**THE TASK:**
For the material below, output exactly the span from the line with "DFT results" to the line with "state) 3.79 eV |", including both, and nothing besides.

**GIVEN DATA:**
:::::

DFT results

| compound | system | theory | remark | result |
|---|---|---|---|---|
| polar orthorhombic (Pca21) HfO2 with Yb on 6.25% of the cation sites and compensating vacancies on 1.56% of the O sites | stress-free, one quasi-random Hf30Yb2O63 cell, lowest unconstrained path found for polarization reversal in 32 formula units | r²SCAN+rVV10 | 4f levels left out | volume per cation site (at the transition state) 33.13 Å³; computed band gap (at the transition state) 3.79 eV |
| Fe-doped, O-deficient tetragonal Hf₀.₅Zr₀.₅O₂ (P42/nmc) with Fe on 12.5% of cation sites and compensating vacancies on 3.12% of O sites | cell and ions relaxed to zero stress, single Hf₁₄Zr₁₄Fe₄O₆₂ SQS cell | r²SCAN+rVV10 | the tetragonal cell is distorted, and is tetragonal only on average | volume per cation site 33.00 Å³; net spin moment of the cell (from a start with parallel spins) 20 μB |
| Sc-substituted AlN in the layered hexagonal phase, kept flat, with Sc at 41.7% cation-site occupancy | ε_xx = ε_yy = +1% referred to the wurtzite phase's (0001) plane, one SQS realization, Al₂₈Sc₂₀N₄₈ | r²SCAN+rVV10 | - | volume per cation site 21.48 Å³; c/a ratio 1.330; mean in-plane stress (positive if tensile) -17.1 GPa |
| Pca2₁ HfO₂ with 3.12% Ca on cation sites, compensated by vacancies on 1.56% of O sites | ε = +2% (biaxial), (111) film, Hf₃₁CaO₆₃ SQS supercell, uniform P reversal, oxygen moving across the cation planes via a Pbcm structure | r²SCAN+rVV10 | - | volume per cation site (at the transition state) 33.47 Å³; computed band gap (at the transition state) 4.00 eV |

:::::

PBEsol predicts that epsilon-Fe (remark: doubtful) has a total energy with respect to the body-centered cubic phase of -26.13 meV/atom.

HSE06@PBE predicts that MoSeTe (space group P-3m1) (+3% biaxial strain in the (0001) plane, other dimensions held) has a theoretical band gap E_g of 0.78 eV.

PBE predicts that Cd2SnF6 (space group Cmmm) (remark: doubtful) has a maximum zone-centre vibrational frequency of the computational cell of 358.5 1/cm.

:::::

**EXPECTED OUTPUT:**
DFT results

| compound | system | theory | remark | result |
|---|---|---|---|---|
| polar orthorhombic (Pca21) HfO2 with Yb on 6.25% of the cation sites and compensating vacancies on 1.56% of the O sites | stress-free, one quasi-random Hf30Yb2O63 cell, lowest unconstrained path found for polarization reversal in 32 formula units | r²SCAN+rVV10 | 4f levels left out | volume per cation site (at the transition state) 33.13 Å³; computed band gap (at the transition state) 3.79 eV |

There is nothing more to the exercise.